YOUR ASSIGNMENT — From the records below, copy each line that has the word "random" in it.

[DATA RECORDS Boundary: Start]

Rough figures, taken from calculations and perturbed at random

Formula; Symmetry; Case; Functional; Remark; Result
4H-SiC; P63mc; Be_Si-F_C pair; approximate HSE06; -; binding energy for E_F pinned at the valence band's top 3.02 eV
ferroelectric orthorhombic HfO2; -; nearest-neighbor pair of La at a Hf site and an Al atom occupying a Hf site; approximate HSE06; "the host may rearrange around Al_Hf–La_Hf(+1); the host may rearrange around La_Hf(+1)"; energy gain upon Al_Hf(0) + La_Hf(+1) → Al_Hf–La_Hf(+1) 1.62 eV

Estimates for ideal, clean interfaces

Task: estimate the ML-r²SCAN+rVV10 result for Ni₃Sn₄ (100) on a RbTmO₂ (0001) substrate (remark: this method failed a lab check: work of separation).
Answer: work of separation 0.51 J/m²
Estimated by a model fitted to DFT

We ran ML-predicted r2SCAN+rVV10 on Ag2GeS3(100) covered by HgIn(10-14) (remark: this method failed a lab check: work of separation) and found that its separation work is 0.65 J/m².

[DATA RECORDS Boundary: End]
[DATA RECORDS Boundary: Start]

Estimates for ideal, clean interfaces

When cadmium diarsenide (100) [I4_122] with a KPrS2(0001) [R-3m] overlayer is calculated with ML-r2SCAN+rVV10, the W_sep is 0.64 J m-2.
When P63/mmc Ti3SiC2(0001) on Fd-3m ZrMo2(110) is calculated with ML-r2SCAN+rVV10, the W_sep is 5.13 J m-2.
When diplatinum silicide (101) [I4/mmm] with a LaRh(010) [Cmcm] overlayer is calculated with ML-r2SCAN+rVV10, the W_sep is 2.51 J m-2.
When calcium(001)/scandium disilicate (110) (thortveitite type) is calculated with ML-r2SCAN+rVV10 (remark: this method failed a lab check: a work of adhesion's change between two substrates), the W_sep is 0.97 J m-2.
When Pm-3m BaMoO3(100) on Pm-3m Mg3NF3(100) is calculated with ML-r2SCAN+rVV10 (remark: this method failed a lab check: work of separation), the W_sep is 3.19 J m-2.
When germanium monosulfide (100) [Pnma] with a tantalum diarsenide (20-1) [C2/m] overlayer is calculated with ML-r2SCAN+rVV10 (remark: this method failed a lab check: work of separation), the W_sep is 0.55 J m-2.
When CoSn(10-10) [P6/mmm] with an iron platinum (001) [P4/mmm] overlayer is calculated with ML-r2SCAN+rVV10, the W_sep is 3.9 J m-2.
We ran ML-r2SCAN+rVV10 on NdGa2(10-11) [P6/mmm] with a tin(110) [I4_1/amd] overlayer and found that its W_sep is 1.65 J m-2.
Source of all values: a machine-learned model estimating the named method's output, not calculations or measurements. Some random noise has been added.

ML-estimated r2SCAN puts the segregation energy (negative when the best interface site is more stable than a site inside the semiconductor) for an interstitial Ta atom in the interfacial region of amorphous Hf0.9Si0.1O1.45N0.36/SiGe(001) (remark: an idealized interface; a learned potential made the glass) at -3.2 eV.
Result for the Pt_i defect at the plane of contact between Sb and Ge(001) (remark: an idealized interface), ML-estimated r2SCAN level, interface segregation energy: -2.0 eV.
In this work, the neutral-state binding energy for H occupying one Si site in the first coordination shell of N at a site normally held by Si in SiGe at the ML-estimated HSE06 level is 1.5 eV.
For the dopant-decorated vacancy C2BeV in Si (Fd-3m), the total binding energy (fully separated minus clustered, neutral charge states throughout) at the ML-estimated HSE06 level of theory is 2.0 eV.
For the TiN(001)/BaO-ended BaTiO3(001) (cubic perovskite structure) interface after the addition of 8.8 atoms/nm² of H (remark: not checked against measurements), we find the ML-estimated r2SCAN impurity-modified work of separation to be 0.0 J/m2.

[DATA RECORDS Boundary: End]

EXPECTED ANSWER —
Rough figures, taken from calculations and perturbed at random
Source of all values: a machine-learned model estimating the named method's output, not calculations or measurements. Some random noise has been added.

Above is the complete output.